» Task item
Retype everything in the entries that follow, exactly as shown.

» Source data
At the ML-r2SCAN+rVV10 level, glassy O-Si-H (32 at.% Si and 14 at.% H, balance O, density 2.495 g/cm³) (remark: a learned potential made the glass) shows a modulus of elasticity of 98 GPa.

According to ML-r2SCAN+rVV10, glassy tin indium phosphorus oxide (In/(Sn+In+P) = 0.24, P/(Sn+In+P) = 0.1) (remark: a learned potential made the glass) has a modulus of elasticity of 112 GPa.

According to ML-r2SCAN+rVV10, glassy Te-Ge-S-Si (28 at.% Ge, 27 at.% S and 13 at.% Si, balance Te) (remark: a learned potential made the glass) has a modulus of elasticity of 21 GPa.

At the ML-r2SCAN+rVV10 level, glassy SiAlON (35.8 at.% Si, 5.3 at.% Al, 17.7 at.% O and 41.2 at.% N) (remark: a learned potential made the glass) shows a modulus of elasticity of 207 GPa.

According to ML-r2SCAN+rVV10, glassy Se-Sb-Sn (37 at.% Sb and 10 at.% Sn, balance Se) (remark: a learned potential made the glass) has a modulus of elasticity of 22 GPa.

At the ML-r²SCAN level, glassy Co-B-C-N (22 at.% B, 11 at.% C and 9 at.% N, balance Co) (remark: a learned potential made the glass; the modulus is about 15% above a fully relaxed glass's) shows a modulus of elasticity of 191 GPa.

At the ML-r2SCAN+rVV10 level, glassy Si$_{0.212}$C$_{0.788}$:H (34 at.% H, density 2.226 g/cm³) (remark: a learned potential made the glass) shows a modulus of elasticity of 162 GPa.

According to ML-r2SCAN+rVV10, glassy Te-Sb-As (12 at.% Sb and 6 at.% As, balance Te) (remark: a learned potential made the glass) has a modulus of elasticity of 20 GPa.

According to ML-r2SCAN+rVV10, glassy SiAlZrON (17.5 at.% Si, 15.1 at.% Al, 8.2 at.% Zr, 29.6 at.% O and 29.6 at.% N) (remark: a learned potential made the glass) has a modulus of elasticity of 166 GPa.

At the ML-r2SCAN+rVV10 level, amorphous W78Si22 oxide (remark: a learned potential made the glass) shows a modulus of elasticity of 40 GPa.

According to ML-r2SCAN+rVV10, glassy magnesium titanium tungsten oxide (Ti/(Mg+Ti+W) = 0.36, W/(Mg+Ti+W) = 0.27) (remark: a learned potential made the glass) has a modulus of elasticity of 86 GPa.

According to ML-r2SCAN+rVV10, amorphous As35Si39Se26 (remark: a learned potential made the glass) has a modulus of elasticity of 37 GPa.

At the ML-r2SCAN+rVV10 level, glassy lutetium niobium silicon oxide (Lu$_{0.85}$Nb$_{0.09}$Si$_{0.06}$O$_{1.62}$) (remark: a learned potential made the glass) shows a modulus of elasticity of 116 GPa.

According to ML-r2SCAN+rVV10, glassy aluminum tantalum scandium oxide (Al$_{0.82}$Ta$_{0.15}$Sc$_{0.03}$O$_{1.65}$) (remark: a learned potential made the glass) has a modulus of elasticity of 150 GPa.

According to ML-r2SCAN+rVV10, glassy Zr-Hf-Ti-O (cation ratio Zr:Hf:Ti = 66:27:7) (remark: a learned potential made the glass) has a modulus of elasticity of 141 GPa.

According to ML-r²SCAN, amorphous Ni57W31Zr12 (remark: a learned potential made the glass; the modulus is about 15% above a fully relaxed glass's) has a modulus of elasticity of 151 GPa.

At the ML-r2SCAN+rVV10 level, glassy BLaON (28 at.% B, 18.6 at.% La, 20.3 at.% O and 33.1 at.% N) (remark: a learned potential made the glass) shows a modulus of elasticity of 79 GPa.

At the ML-r2SCAN+rVV10 level, glassy titanium silicon tantalum oxide (Si/(Ti+Si+Ta) = 0.38, Ta/(Ti+Si+Ta) = 0.15) (remark: a learned potential made the glass) shows a modulus of elasticity of 81 GPa.

At the ML-r2SCAN+rVV10 level, glassy GeON (40 at.% Ge, 19.8 at.% O and 40.2 at.% N) (remark: a learned potential made the glass) shows a modulus of elasticity of 112 GPa.

According to ML-r2SCAN+rVV10, glassy lead zinc silicon oxide (Zn/(Pb+Zn+Si) = 0.24, Si/(Pb+Zn+Si) = 0.17) (remark: a learned potential made the glass) has a modulus of elasticity of 39 GPa.

At the ML-r2SCAN+rVV10 level, glassy zinc gallium indium hafnium oxide (Ga/(Zn+Ga+In+Hf) = 0.26, In/(Zn+Ga+In+Hf) = 0.13, Hf/(Zn+Ga+In+Hf) = 0.11) (remark: a learned potential made the glass) shows a modulus of elasticity of 104 GPa.

According to ML-r2SCAN+rVV10, glassy Se-Zn-Te (32 at.% Zn and 26 at.% Te, balance Se) (remark: a learned potential made the glass) has a modulus of elasticity of 28 GPa.

According to ML-r2SCAN+rVV10, glassy AlSiON (38.6 at.% Al, 7.9 at.% Si, 12.8 at.% O and 40.6 at.% N) (remark: a learned potential made the glass) has a modulus of elasticity of 225 GPa.

At the ML-r2SCAN+rVV10 level, glassy La-As-Se (43 at.% As and 7 at.% Se, balance La) (remark: a learned potential made the glass) shows a modulus of elasticity of 51 GPa.

At the ML-r2SCAN+rVV10 level, glassy silicon phosphorus aluminum magnesium oxide (P/(Si+P+Al+Mg) = 0.14, Al/(Si+P+Al+Mg) = 0.13, Mg/(Si+P+Al+Mg) = 0.06) (remark: a learned potential made the glass) shows a modulus of elasticity of 68 GPa.

At the ML-r2SCAN+rVV10 level, melt-quenched amorphous Zr$_{3}$C (density 2.174 g/cm³) (remark: a learned potential made the glass) shows a modulus of elasticity of 104 GPa.

According to ML-r2SCAN+rVV10, glassy silicon boron phosphorus oxide (B/(Si+B+P) = 0.25, P/(Si+B+P) = 0.08) (remark: a learned potential made the glass) has a modulus of elasticity of 51 GPa.

At the ML-r2SCAN+rVV10 level, glassy tungsten tantalum calcium titanium oxide (Ta/(W+Ta+Ca+Ti) = 0.31, Ca/(W+Ta+Ca+Ti) = 0.18, Ti/(W+Ta+Ca+Ti) = 0.09) (remark: a learned potential made the glass) shows a modulus of elasticity of 53 GPa.

According to ML-r2SCAN+rVV10, glassy Te-Se-Sb (19 at.% Se and 5 at.% Sb, balance Te) (remark: a learned potential made the glass) has a modulus of elasticity of 19 GPa.

At the ML-r²SCAN level, melt-quenched amorphous Mg-Nb-Ti (34 at.% Nb and 29 at.% Ti, balance Mg) (remark: a learned potential made the glass; the modulus is about 15% above a fully relaxed glass's) shows a modulus of elasticity of 73 GPa.

According to ML-r2SCAN+rVV10, amorphous P83Si17 oxide (remark: a learned potential made the glass) has a modulus of elasticity of 55 GPa.

According to ML-r2SCAN+rVV10, amorphous In49Mg42Cr9 oxide (remark: a learned potential made the glass) has a modulus of elasticity of 114 GPa.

» Answer area
At the ML-r2SCAN+rVV10 level, glassy O-Si-H (32 at.% Si and 14 at.% H, balance O, density 2.495 g/cm³) (remark: a learned potential made the glass) shows a modulus of elasticity of 98 GPa.

According to ML-r2SCAN+rVV10, glassy tin indium phosphorus oxide (In/(Sn+In+P) = 0.24, P/(Sn+In+P) = 0.1) (remark: a learned potential made the glass) has a modulus of elasticity of 112 GPa.

According to ML-r2SCAN+rVV10, glassy Te-Ge-S-Si (28 at.% Ge, 27 at.% S and 13 at.% Si, balance Te) (remark: a learned potential made the glass) has a modulus of elasticity of 21 GPa.

At the ML-r2SCAN+rVV10 level, glassy SiAlON (35.8 at.% Si, 5.3 at.% Al, 17.7 at.% O and 41.2 at.% N) (remark: a learned potential made the glass) shows a modulus of elasticity of 207 GPa.

According to ML-r2SCAN+rVV10, glassy Se-Sb-Sn (37 at.% Sb and 10 at.% Sn, balance Se) (remark: a learned potential made the glass) has a modulus of elasticity of 22 GPa.

At the ML-r²SCAN level, glassy Co-B-C-N (22 at.% B, 11 at.% C and 9 at.% N, balance Co) (remark: a learned potential made the glass; the modulus is about 15% above a fully relaxed glass's) shows a modulus of elasticity of 191 GPa.

At the ML-r2SCAN+rVV10 level, glassy Si$_{0.212}$C$_{0.788}$:H (34 at.% H, density 2.226 g/cm³) (remark: a learned potential made the glass) shows a modulus of elasticity of 162 GPa.

According to ML-r2SCAN+rVV10, glassy Te-Sb-As (12 at.% Sb and 6 at.% As, balance Te) (remark: a learned potential made the glass) has a modulus of elasticity of 20 GPa.

According to ML-r2SCAN+rVV10, glassy SiAlZrON (17.5 at.% Si, 15.1 at.% Al, 8.2 at.% Zr, 29.6 at.% O and 29.6 at.% N) (remark: a learned potential made the glass) has a modulus of elasticity of 166 GPa.

At the ML-r2SCAN+rVV10 level, amorphous W78Si22 oxide (remark: a learned potential made the glass) shows a modulus of elasticity of 40 GPa.

According to ML-r2SCAN+rVV10, glassy magnesium titanium tungsten oxide (Ti/(Mg+Ti+W) = 0.36, W/(Mg+Ti+W) = 0.27) (remark: a learned potential made the glass) has a modulus of elasticity of 86 GPa.

According to ML-r2SCAN+rVV10, amorphous As35Si39Se26 (remark: a learned potential made the glass) has a modulus of elasticity of 37 GPa.

At the ML-r2SCAN+rVV10 level, glassy lutetium niobium silicon oxide (Lu$_{0.85}$Nb$_{0.09}$Si$_{0.06}$O$_{1.62}$) (remark: a learned potential made the glass) shows a modulus of elasticity of 116 GPa.

According to ML-r2SCAN+rVV10, glassy aluminum tantalum scandium oxide (Al$_{0.82}$Ta$_{0.15}$Sc$_{0.03}$O$_{1.65}$) (remark: a learned potential made the glass) has a modulus of elasticity of 150 GPa.

According to ML-r2SCAN+rVV10, glassy Zr-Hf-Ti-O (cation ratio Zr:Hf:Ti = 66:27:7) (remark: a learned potential made the glass) has a modulus of elasticity of 141 GPa.

According to ML-r²SCAN, amorphous Ni57W31Zr12 (remark: a learned potential made the glass; the modulus is about 15% above a fully relaxed glass's) has a modulus of elasticity of 151 GPa.

At the ML-r2SCAN+rVV10 level, glassy BLaON (28 at.% B, 18.6 at.% La, 20.3 at.% O and 33.1 at.% N) (remark: a learned potential made the glass) shows a modulus of elasticity of 79 GPa.

At the ML-r2SCAN+rVV10 level, glassy titanium silicon tantalum oxide (Si/(Ti+Si+Ta) = 0.38, Ta/(Ti+Si+Ta) = 0.15) (remark: a learned potential made the glass) shows a modulus of elasticity of 81 GPa.

At the ML-r2SCAN+rVV10 level, glassy GeON (40 at.% Ge, 19.8 at.% O and 40.2 at.% N) (remark: a learned potential made the glass) shows a modulus of elasticity of 112 GPa.

According to ML-r2SCAN+rVV10, glassy lead zinc silicon oxide (Zn/(Pb+Zn+Si) = 0.24, Si/(Pb+Zn+Si) = 0.17) (remark: a learned potential made the glass) has a modulus of elasticity of 39 GPa.

At the ML-r2SCAN+rVV10 level, glassy zinc gallium indium hafnium oxide (Ga/(Zn+Ga+In+Hf) = 0.26, In/(Zn+Ga+In+Hf) = 0.13, Hf/(Zn+Ga+In+Hf) = 0.11) (remark: a learned potential made the glass) shows a modulus of elasticity of 104 GPa.

According to ML-r2SCAN+rVV10, glassy Se-Zn-Te (32 at.% Zn and 26 at.% Te, balance Se) (remark: a learned potential made the glass) has a modulus of elasticity of 28 GPa.

According to ML-r2SCAN+rVV10, glassy AlSiON (38.6 at.% Al, 7.9 at.% Si, 12.8 at.% O and 40.6 at.% N) (remark: a learned potential made the glass) has a modulus of elasticity of 225 GPa.

At the ML-r2SCAN+rVV10 level, glassy La-As-Se (43 at.% As and 7 at.% Se, balance La) (remark: a learned potential made the glass) shows a modulus of elasticity of 51 GPa.

At the ML-r2SCAN+rVV10 level, glassy silicon phosphorus aluminum magnesium oxide (P/(Si+P+Al+Mg) = 0.14, Al/(Si+P+Al+Mg) = 0.13, Mg/(Si+P+Al+Mg) = 0.06) (remark: a learned potential made the glass) shows a modulus of elasticity of 68 GPa.

At the ML-r2SCAN+rVV10 level, melt-quenched amorphous Zr$_{3}$C (density 2.174 g/cm³) (remark: a learned potential made the glass) shows a modulus of elasticity of 104 GPa.

According to ML-r2SCAN+rVV10, glassy silicon boron phosphorus oxide (B/(Si+B+P) = 0.25, P/(Si+B+P) = 0.08) (remark: a learned potential made the glass) has a modulus of elasticity of 51 GPa.

At the ML-r2SCAN+rVV10 level, glassy tungsten tantalum calcium titanium oxide (Ta/(W+Ta+Ca+Ti) = 0.31, Ca/(W+Ta+Ca+Ti) = 0.18, Ti/(W+Ta+Ca+Ti) = 0.09) (remark: a learned potential made the glass) shows a modulus of elasticity of 53 GPa.

According to ML-r2SCAN+rVV10, glassy Te-Se-Sb (19 at.% Se and 5 at.% Sb, balance Te) (remark: a learned potential made the glass) has a modulus of elasticity of 19 GPa.

At the ML-r²SCAN level, melt-quenched amorphous Mg-Nb-Ti (34 at.% Nb and 29 at.% Ti, balance Mg) (remark: a learned potential made the glass; the modulus is about 15% above a fully relaxed glass's) shows a modulus of elasticity of 73 GPa.

According to ML-r2SCAN+rVV10, amorphous P83Si17 oxide (remark: a learned potential made the glass) has a modulus of elasticity of 55 GPa.

According to ML-r2SCAN+rVV10, amorphous In49Mg42Cr9 oxide (remark: a learned potential made the glass) has a modulus of elasticity of 114 GPa.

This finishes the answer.